• _YOUR TASK_
When you reach the line containing "GGA-PBEsol WF 4.02 eV" in the records below, start copying exactly, and stop once you have copied the line containing "- TiS2 (P-3m1): LDA".

• _EXTRACTED ENTRIES_
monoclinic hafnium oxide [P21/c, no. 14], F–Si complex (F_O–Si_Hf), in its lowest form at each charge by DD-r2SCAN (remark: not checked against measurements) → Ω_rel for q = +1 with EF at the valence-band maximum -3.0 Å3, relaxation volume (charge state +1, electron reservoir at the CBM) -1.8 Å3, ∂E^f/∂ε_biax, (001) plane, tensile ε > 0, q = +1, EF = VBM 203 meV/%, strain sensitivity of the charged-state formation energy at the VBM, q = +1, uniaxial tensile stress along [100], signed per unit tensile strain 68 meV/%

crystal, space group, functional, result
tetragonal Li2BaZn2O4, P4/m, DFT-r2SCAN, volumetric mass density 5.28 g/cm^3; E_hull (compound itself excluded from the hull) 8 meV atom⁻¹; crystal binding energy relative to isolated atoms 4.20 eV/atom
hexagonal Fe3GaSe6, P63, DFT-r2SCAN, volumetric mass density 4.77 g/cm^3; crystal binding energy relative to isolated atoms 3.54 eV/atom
---
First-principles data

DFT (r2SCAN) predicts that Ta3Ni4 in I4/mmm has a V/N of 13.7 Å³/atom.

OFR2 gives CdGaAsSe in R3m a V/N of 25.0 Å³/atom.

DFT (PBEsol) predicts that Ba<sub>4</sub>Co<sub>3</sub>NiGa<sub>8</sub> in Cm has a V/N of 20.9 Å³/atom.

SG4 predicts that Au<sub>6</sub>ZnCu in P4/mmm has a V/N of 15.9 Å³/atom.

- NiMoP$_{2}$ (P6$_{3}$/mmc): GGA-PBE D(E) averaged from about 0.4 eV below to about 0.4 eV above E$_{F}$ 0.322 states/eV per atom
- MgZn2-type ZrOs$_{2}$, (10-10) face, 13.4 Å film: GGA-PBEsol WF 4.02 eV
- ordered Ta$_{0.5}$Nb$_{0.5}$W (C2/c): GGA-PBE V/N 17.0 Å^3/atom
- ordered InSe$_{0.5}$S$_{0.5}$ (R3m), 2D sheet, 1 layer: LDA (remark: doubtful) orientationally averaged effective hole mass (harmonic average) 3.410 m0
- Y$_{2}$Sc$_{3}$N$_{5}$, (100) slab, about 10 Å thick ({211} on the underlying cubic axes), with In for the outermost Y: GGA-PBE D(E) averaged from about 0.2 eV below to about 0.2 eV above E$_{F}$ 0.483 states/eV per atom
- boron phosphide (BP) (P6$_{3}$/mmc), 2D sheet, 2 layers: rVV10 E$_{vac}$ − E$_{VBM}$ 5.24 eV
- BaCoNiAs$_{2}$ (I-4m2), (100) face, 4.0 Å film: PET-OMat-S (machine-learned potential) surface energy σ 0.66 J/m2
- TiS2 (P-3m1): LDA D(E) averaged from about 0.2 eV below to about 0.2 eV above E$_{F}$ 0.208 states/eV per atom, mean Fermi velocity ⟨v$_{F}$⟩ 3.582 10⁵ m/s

• _WRITTEN REPLY_
- MgZn2-type ZrOs$_{2}$, (10-10) face, 13.4 Å film: GGA-PBEsol WF 4.02 eV
- ordered Ta$_{0.5}$Nb$_{0.5}$W (C2/c): GGA-PBE V/N 17.0 Å^3/atom
- ordered InSe$_{0.5}$S$_{0.5}$ (R3m), 2D sheet, 1 layer: LDA (remark: doubtful) orientationally averaged effective hole mass (harmonic average) 3.410 m0
- Y$_{2}$Sc$_{3}$N$_{5}$, (100) slab, about 10 Å thick ({211} on the underlying cubic axes), with In for the outermost Y: GGA-PBE D(E) averaged from about 0.2 eV below to about 0.2 eV above E$_{F}$ 0.483 states/eV per atom
- boron phosphide (BP) (P6$_{3}$/mmc), 2D sheet, 2 layers: rVV10 E$_{vac}$ − E$_{VBM}$ 5.24 eV
- BaCoNiAs$_{2}$ (I-4m2), (100) face, 4.0 Å film: PET-OMat-S (machine-learned potential) surface energy σ 0.66 J/m2
- TiS2 (P-3m1): LDA D(E) averaged from about 0.2 eV below to about 0.2 eV above E$_{F}$ 0.208 states/eV per atom, mean Fermi velocity ⟨v$_{F}$⟩ 3.582 10⁵ m/s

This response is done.